Requirement ▸ How many of the lines below have the word "band" in them? The answer is that number and nothing more.
━━━━━━━━━━
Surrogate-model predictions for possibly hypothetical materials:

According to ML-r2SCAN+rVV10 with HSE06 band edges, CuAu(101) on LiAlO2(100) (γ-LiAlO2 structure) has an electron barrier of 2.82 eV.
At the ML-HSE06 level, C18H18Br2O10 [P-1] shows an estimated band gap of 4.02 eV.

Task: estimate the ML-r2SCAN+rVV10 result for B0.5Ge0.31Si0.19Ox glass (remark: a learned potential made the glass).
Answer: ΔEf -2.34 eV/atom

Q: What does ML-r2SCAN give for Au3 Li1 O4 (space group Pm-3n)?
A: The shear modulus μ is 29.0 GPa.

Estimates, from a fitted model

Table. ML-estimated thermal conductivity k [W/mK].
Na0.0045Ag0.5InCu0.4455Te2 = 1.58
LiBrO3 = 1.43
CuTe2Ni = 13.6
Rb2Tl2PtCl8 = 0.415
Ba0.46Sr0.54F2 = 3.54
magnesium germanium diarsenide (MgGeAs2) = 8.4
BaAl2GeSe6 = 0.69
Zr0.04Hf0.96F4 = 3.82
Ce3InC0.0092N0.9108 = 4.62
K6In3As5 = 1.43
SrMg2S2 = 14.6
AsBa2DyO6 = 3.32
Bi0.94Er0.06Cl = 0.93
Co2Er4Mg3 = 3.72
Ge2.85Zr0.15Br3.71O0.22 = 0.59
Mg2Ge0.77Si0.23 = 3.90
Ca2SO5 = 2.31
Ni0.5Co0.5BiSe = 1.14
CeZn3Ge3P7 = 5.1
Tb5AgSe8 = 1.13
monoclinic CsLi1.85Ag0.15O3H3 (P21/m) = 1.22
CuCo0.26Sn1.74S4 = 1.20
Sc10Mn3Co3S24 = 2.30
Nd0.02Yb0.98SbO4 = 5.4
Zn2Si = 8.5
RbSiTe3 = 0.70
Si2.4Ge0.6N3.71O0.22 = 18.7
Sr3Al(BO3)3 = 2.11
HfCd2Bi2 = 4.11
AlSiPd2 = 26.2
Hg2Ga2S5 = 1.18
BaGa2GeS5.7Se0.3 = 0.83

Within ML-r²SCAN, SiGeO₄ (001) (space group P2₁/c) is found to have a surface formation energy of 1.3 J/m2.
━━━━━━━━━━
Response to the task ▸ 2